§ **What you need to do**
Can you restate the lines of the entries below, word for word, from the first one through the line that includes "At the DFT (PBEsol)"?

==============================

Computed values

At the optPBE-vdW level, BrI in No. 63 (-3% (001) biaxial strain, out-of-plane dimension fixed) (remark: doubtful: it relaxed to a cell whose proportions differ from the given one's by over 8%) shows a hole mass (harmonic mean over directions) of 0.489 m_e, an energy relative to the unstrained cell of 5.342 meV/atom and a mean in-plane stress, positive in tension of -0.636 GPa.
According to SG4, AgCu2SbSe4 in No. 121 has a density of states within about 0.2 eV of the Fermi level of 0.191 states/eV per atom.
According to DFT (PBEsol), PtPdHgIn in Pmmm (at 16 GPa) has a density of states within about 0.2 eV of the Fermi level of 0.417 states/eV per atom and a mean Fermi velocity of 6.748 10⁵ m/s.
At the DFT (PBEsol) level, Sn2Zn3Se2Te3 in No. 12 shows a volume of 23.9 Å³/atom.
According to hybrid DFT (HSE06), lithium azide in No. 166 has a theoretical smallest direct gap of 5.473 eV.
At the hybrid DFT (HSE06) level, ordered Hf0.5Zr0.5O2 in No. 65 (sheared by +2.25% between the [100] and [001] axes) (remark: doubtful) shows a mean electron effective mass of 0.83 m_e.
According to rev-vdW-DF2, beta-V2O5 in P21/m (+3% uniaxial strain along [010], other dimensions held) has a hole mass (harmonic mean over directions) of 2.497 m_e, an energy relative to the unstrained cell of 7.510 meV/atom and a uniaxial stress, positive in tension of 7.308 GPa.
At the hybrid DFT (HSE06) level, ditantalum silicide in No. 140 shows a density of states within about 0.2 eV of the Fermi level of 0.384 states/eV per atom.
At the hybrid DFT (HSE06) level, Ag2CdSiSe2Te2 in No. 7 shows a formation energy of -0.37 eV/atom.
According to DFT (PBEsol), Sc6Ga2N in No. 225 has a lowest optical phonon at the zone centre (negative if imaginary) of 84.72 cm⁻¹.
According to PET-MAD-S 1.6 (machine-learned potential), In2GaP2As in Cm (remark: without LO-TO splitting) has a highest zone-center phonon frequency of 345 cm-1.
According to hybrid DFT (HSE06), Ba3FeNb2O9 in No. 164 (remark: doubtful) has a theoretical band gap of 1.22 eV.
According to DFT (r2SCAN), ScCr2Ge2 in I4/mmm (-1.5% biaxial strain in the (001) plane) has a theoretical band gap of 0.00 eV.
At the DFT-LDA level, a sheet of Sn2SeTe (+2% biaxial strain in its plane) shows a hole mass (harmonic mean over directions) of 0.323 m_e.
According to DFT (PBEsol), EuPt in No. 194 has an elastic constant C12 of 59.38 GPa, an elastic constant C13 of 61.43 GPa, an elastic constant C33 of 166.9 GPa, an elastic constant C44 of 32.12 GPa, a largest spin moment on one atom of 6.695 μB and a Poisson's ratio (Hill average) of 0.337.
According to r²SCAN+D3(BJ), AgS2TaO7 in No. 63 has a volume of 13.5 Å³/atom.
At the LDA (VWN) level, NdSF in No. 129 shows a net magnetic moment of 1.00 μB/atom.
According to PET-OMAD-S (machine-learned potential), LaYSbBi in No. 160 (remark: without LO-TO splitting) has a highest zone-center phonon frequency of 146 cm-1.
At the DFT (r2SCAN) level, PdCu3Au in No. 8 (at a pressure of 8 GPa) shows a density of states within about 0.2 eV of the Fermi level of 0.298 states/eV per atom.
At the DFT (r2SCAN) level, Ta5Nb4 in No. 139 (uniaxial strain ε = -1.5% along [001]) shows a volume of 18.0 Å³/atom.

==============================

§ **Answer for this exercise**
Computed values

At the optPBE-vdW level, BrI in No. 63 (-3% (001) biaxial strain, out-of-plane dimension fixed) (remark: doubtful: it relaxed to a cell whose proportions differ from the given one's by over 8%) shows a hole mass (harmonic mean over directions) of 0.489 m_e, an energy relative to the unstrained cell of 5.342 meV/atom and a mean in-plane stress, positive in tension of -0.636 GPa.
According to SG4, AgCu2SbSe4 in No. 121 has a density of states within about 0.2 eV of the Fermi level of 0.191 states/eV per atom.
According to DFT (PBEsol), PtPdHgIn in Pmmm (at 16 GPa) has a density of states within about 0.2 eV of the Fermi level of 0.417 states/eV per atom and a mean Fermi velocity of 6.748 10⁵ m/s.
At the DFT (PBEsol) level, Sn2Zn3Se2Te3 in No. 12 shows a volume of 23.9 Å³/atom.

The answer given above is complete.